= Work request =
In how many lines of the data does the word "stiffness" appear? Give the number by itself.

** Opening Information shown block **

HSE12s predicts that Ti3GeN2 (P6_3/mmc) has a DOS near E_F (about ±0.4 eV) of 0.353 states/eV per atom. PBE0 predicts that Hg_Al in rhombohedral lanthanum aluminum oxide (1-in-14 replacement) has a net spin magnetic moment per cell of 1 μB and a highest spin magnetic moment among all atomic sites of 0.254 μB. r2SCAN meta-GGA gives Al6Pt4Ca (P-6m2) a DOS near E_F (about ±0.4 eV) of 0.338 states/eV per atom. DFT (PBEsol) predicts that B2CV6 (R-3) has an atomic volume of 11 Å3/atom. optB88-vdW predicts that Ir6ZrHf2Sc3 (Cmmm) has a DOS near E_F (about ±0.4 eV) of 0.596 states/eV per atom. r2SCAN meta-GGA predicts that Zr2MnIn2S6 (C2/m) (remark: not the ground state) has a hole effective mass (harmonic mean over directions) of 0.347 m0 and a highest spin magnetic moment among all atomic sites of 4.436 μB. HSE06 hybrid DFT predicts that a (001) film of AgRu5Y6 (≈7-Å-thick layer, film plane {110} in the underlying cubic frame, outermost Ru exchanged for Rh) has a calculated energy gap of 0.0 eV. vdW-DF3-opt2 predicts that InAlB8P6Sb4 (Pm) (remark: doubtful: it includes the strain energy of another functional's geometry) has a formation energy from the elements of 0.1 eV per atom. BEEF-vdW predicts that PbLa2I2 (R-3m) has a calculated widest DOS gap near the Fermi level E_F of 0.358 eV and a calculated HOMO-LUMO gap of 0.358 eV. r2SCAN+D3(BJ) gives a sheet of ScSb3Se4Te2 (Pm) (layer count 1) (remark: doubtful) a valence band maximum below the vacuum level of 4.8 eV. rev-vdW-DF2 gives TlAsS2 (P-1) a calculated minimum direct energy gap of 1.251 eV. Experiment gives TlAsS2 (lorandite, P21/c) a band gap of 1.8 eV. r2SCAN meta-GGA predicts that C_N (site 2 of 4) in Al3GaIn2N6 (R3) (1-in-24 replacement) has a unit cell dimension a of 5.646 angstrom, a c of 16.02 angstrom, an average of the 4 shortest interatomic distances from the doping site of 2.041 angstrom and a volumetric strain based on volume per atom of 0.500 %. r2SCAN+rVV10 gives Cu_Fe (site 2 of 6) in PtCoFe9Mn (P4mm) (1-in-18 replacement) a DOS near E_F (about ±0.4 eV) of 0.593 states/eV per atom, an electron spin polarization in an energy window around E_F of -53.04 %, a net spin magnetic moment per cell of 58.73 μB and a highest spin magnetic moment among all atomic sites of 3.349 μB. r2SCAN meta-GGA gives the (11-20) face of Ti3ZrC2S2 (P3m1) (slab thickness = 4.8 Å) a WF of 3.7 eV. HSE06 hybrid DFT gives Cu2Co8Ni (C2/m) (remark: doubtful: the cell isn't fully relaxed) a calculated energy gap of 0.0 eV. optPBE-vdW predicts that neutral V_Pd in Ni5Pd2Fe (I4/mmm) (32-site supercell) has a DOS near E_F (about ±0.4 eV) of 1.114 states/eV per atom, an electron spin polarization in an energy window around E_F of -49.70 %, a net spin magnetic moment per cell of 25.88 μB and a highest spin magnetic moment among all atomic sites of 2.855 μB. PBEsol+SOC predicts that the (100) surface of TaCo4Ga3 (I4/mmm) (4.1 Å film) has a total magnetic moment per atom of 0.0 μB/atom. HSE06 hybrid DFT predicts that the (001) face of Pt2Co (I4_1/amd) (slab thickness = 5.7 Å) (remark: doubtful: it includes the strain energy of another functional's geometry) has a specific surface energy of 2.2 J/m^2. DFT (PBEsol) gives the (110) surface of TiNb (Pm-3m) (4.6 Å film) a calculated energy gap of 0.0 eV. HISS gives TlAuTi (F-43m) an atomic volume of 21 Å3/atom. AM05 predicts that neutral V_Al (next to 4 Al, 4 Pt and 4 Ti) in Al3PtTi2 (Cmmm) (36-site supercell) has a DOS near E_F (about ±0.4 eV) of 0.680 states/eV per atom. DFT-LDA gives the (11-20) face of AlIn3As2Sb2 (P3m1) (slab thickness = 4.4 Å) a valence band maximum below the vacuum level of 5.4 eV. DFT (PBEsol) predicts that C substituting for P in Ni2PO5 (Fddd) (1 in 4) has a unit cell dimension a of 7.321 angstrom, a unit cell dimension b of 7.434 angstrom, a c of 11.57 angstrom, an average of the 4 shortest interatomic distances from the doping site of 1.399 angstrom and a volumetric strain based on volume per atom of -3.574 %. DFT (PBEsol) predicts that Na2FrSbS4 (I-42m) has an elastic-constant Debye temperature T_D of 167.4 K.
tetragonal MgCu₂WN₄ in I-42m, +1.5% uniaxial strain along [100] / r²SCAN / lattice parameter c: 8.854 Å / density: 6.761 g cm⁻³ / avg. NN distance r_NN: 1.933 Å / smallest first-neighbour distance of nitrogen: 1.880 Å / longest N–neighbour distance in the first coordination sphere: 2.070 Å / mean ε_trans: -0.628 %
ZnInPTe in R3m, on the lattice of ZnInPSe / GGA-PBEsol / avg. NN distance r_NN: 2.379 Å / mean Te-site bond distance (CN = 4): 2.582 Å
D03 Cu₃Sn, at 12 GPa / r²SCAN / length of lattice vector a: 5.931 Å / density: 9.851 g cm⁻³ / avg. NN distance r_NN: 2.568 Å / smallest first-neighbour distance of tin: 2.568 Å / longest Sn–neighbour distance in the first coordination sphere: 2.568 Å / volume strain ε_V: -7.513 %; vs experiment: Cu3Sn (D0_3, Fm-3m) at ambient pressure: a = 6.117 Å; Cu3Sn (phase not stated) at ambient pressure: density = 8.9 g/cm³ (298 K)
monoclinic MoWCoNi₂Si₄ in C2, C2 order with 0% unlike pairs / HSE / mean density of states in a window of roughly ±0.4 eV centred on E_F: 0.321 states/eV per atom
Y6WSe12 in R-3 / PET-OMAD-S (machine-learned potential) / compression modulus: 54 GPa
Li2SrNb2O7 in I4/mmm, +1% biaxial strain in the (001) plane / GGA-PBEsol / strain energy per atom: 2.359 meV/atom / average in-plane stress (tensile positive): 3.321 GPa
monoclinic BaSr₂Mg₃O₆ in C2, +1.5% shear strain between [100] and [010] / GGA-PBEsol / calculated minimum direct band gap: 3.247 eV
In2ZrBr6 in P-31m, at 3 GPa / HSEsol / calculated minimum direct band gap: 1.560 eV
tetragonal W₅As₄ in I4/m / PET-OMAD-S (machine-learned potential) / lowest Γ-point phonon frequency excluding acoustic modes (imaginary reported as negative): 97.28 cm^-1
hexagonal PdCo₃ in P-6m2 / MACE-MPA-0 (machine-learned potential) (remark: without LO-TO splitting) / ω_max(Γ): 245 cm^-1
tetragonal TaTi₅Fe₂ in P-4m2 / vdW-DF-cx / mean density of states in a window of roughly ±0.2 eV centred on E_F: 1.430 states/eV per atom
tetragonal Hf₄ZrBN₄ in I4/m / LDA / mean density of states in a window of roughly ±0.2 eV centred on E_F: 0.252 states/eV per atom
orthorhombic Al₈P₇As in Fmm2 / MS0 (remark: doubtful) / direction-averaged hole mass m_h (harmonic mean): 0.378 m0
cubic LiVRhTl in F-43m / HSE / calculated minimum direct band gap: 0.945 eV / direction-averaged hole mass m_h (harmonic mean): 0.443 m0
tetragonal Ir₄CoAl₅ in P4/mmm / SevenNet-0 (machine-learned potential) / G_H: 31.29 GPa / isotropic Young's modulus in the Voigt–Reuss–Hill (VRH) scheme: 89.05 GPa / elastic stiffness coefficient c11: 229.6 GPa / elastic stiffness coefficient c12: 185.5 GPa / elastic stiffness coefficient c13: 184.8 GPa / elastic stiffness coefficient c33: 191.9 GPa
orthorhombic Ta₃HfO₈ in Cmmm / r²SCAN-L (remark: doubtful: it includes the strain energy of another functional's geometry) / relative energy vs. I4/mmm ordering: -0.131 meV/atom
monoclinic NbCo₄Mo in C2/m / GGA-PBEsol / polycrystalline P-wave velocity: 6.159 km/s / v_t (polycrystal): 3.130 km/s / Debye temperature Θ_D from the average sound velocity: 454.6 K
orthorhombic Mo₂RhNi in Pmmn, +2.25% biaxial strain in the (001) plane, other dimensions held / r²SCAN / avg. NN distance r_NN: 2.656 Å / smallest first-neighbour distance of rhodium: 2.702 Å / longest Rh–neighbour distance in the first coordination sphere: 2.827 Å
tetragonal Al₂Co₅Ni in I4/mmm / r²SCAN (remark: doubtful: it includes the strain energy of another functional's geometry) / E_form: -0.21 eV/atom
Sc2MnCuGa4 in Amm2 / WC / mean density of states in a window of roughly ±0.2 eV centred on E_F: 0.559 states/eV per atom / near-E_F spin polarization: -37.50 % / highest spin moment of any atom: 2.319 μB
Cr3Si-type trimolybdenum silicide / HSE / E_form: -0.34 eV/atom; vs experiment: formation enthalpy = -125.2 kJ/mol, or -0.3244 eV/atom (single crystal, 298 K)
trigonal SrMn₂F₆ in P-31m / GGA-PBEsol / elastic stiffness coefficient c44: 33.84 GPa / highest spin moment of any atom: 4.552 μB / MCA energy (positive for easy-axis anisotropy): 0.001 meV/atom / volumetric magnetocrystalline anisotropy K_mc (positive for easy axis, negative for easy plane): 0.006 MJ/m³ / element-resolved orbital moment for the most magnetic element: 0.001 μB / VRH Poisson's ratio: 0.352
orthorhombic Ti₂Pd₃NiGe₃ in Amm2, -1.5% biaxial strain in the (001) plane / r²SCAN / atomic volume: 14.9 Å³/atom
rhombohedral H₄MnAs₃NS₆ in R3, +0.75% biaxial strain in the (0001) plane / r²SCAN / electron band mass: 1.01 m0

** Closing Information shown block **
** Opening Information shown block **

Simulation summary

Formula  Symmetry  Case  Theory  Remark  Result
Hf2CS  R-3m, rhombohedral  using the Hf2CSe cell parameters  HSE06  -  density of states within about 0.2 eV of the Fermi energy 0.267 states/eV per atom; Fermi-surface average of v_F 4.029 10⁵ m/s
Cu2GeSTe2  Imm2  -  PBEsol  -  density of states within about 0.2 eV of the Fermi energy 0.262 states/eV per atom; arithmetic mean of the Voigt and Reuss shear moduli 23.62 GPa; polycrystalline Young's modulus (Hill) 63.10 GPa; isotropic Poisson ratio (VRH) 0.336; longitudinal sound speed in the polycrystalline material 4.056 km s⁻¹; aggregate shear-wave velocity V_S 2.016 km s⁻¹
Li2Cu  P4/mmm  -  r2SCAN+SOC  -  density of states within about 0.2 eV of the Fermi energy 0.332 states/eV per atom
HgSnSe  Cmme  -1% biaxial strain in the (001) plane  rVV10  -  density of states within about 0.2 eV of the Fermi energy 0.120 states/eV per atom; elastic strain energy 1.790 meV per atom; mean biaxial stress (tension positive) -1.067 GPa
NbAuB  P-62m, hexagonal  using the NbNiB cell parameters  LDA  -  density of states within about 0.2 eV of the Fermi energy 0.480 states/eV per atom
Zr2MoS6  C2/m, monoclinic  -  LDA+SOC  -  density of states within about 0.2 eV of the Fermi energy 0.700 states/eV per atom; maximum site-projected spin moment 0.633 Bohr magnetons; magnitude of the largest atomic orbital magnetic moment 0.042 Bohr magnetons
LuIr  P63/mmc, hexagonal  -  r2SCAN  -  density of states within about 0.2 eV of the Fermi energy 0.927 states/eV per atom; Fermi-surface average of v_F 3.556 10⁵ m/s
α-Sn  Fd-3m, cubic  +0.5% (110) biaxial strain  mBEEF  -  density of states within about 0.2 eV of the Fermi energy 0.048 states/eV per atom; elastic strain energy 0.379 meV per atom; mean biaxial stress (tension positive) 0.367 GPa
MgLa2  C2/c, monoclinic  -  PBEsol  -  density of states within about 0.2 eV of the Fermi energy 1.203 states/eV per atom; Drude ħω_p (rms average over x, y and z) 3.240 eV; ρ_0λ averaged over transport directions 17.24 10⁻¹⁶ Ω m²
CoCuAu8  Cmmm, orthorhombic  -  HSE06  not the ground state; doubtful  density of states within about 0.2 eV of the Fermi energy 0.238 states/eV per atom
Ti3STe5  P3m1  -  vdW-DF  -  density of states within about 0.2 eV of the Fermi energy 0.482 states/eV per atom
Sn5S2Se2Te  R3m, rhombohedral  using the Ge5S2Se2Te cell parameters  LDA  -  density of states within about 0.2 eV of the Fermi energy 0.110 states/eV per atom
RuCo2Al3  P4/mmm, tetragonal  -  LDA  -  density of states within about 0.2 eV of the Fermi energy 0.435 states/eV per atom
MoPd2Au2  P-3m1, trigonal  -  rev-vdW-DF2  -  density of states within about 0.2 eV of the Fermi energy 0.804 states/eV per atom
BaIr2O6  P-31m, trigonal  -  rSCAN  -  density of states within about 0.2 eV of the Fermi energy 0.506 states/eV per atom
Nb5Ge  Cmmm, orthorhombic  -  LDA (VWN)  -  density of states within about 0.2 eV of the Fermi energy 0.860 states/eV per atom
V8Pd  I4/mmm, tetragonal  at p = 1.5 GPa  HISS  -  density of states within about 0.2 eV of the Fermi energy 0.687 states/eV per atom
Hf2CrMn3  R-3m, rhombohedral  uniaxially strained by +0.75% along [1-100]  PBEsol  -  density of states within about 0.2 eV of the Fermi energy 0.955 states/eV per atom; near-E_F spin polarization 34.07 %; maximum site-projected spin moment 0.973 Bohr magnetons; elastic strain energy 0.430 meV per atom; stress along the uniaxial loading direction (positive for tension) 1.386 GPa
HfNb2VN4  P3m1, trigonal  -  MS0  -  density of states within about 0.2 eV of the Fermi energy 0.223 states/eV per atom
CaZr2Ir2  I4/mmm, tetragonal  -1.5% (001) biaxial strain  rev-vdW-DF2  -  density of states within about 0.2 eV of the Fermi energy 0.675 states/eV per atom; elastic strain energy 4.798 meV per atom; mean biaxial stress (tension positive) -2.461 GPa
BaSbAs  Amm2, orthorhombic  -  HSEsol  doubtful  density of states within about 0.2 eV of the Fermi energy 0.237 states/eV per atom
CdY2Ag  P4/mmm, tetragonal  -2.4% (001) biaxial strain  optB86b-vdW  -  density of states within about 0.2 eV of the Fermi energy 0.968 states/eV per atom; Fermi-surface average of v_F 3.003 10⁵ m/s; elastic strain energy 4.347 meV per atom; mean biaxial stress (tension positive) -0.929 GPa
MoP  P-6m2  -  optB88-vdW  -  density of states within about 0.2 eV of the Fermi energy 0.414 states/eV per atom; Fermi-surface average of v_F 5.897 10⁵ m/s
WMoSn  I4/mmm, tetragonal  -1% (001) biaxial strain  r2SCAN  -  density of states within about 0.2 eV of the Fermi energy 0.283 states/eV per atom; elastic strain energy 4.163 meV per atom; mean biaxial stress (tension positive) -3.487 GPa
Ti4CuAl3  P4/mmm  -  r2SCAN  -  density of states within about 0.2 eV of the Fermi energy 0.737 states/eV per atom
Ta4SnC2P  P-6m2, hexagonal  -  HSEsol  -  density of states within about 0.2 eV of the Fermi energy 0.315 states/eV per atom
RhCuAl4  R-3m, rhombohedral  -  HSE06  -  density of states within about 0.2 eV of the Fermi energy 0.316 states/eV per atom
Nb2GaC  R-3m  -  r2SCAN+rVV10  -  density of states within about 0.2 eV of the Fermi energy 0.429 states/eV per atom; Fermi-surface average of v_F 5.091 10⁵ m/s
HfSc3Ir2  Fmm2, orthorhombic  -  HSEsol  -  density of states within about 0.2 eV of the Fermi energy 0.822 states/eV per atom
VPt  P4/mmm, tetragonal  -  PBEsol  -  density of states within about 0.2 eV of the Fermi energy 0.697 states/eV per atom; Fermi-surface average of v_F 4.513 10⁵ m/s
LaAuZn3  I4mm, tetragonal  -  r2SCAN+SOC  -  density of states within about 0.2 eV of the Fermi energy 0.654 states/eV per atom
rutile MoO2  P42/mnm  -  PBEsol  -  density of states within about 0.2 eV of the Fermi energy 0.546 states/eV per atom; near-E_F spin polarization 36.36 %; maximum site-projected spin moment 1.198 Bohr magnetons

** Closing Information shown block **

= Output for this exercise =
2